→ Task to carry out:
Your task is to transcribe the entries below exactly, from their first line down to the line containing "MgF2; Imma; started", and to stop there.

(Items from a dataset)
First-principles data

Formula; Symmetry; Case; experimental value; Method; Remark; Formation enthalpy [eV/atom]
Ca4Fe3B2C3; C2/m; -; -; DFT (PBE); -; 0.11
nickel antimonide (NiSb); Fm-3m; -; NiSb (γ, P63/mmc): formation enthalpy = -66.2 kJ/mol; rSCAN; -; 0.04
ZnSn2CuO4; P4mm; -; -; SevenNet-l3i5 (machine-learned potential); -; -1.08
Ba3HfSn2O9; P-3m1; -; -; DFT (PBEsol); -; -2.68
TaNb3As2P2; Cm; -; -; DFT (PBE); doubtful: it includes the strain energy of another functional's geometry; -0.80
Al7N2P3As2; Imm2; -; -; DFT (PBEsol); -; -0.57
W2SiC; P4/mmm; -; -; DFT (PBE); -; 0.84
Zn2PbGeO6; R3; -; -; DFT (PBEsol); -; -1.37
LaGaPb; P63/mmc; -; -; DFT (PBEsol); -; -0.49
Co2RhAl; Immm; -; -; DFT (PBE); doubtful: it includes the strain energy of another functional's geometry; -0.29
Co3Au3Sn2; R3m; -; -; DFT-LDA; -; 0.14
Ba2Hf2Se3Te3; P-6m2; -; -; DFT (PBE); -; -1.35
EuMg2Sb2; P-3m1; -; -; DFT (PBE); -; -0.74
Cu2ZrBi2; P-3m1; -; -; DFT (PBE); doubtful: it includes the strain energy of another functional's geometry; -0.07
Tm2Co5Sn9; I4/mmm; -; -; DFT (PBE); -; -0.04
InB2AlN4; P3m1; -; -; DFT (PBE); -; -0.34
MgF2; Imma; started as Imma; MgF2 (P42/mnm): formation enthalpy = -1124.2 kJ/mol (298 K); PET-MAD-S 1.6+D3(BJ) (machine-learned potential); -; -3.69
ZrSi4C5; R3m; -; -; DFT (PBE); -; -0.12
CoPdNi2; Pmm2; -; -; PET-OMat-S (machine-learned potential); -; 0.07
Pb2SnSe2Te; I4mm; -; -; PET-MAD-S 1.6 (machine-learned potential); -; -0.51
PbZnTe2; P-4m2; -; -; PET-OMat-S (machine-learned potential); -; -0.29
CoNi2Cu; P2/m; -; -; DFT (PBEsol); -; 0.08
TaRhCo2; P4/mmm; -; -; DFT (PBEsol); -; -0.37
Rb2BiNbO6; Fm-3m; -; -; rSCAN; -; -1.92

→ Task solution:
First-principles data

Formula; Symmetry; Case; experimental value; Method; Remark; Formation enthalpy [eV/atom]
Ca4Fe3B2C3; C2/m; -; -; DFT (PBE); -; 0.11
nickel antimonide (NiSb); Fm-3m; -; NiSb (γ, P63/mmc): formation enthalpy = -66.2 kJ/mol; rSCAN; -; 0.04
ZnSn2CuO4; P4mm; -; -; SevenNet-l3i5 (machine-learned potential); -; -1.08
Ba3HfSn2O9; P-3m1; -; -; DFT (PBEsol); -; -2.68
TaNb3As2P2; Cm; -; -; DFT (PBE); doubtful: it includes the strain energy of another functional's geometry; -0.80
Al7N2P3As2; Imm2; -; -; DFT (PBEsol); -; -0.57
W2SiC; P4/mmm; -; -; DFT (PBE); -; 0.84
Zn2PbGeO6; R3; -; -; DFT (PBEsol); -; -1.37
LaGaPb; P63/mmc; -; -; DFT (PBEsol); -; -0.49
Co2RhAl; Immm; -; -; DFT (PBE); doubtful: it includes the strain energy of another functional's geometry; -0.29
Co3Au3Sn2; R3m; -; -; DFT-LDA; -; 0.14
Ba2Hf2Se3Te3; P-6m2; -; -; DFT (PBE); -; -1.35
EuMg2Sb2; P-3m1; -; -; DFT (PBE); -; -0.74
Cu2ZrBi2; P-3m1; -; -; DFT (PBE); doubtful: it includes the strain energy of another functional's geometry; -0.07
Tm2Co5Sn9; I4/mmm; -; -; DFT (PBE); -; -0.04
InB2AlN4; P3m1; -; -; DFT (PBE); -; -0.34
MgF2; Imma; started as Imma; MgF2 (P42/mnm): formation enthalpy = -1124.2 kJ/mol (298 K); PET-MAD-S 1.6+D3(BJ) (machine-learned potential); -; -3.69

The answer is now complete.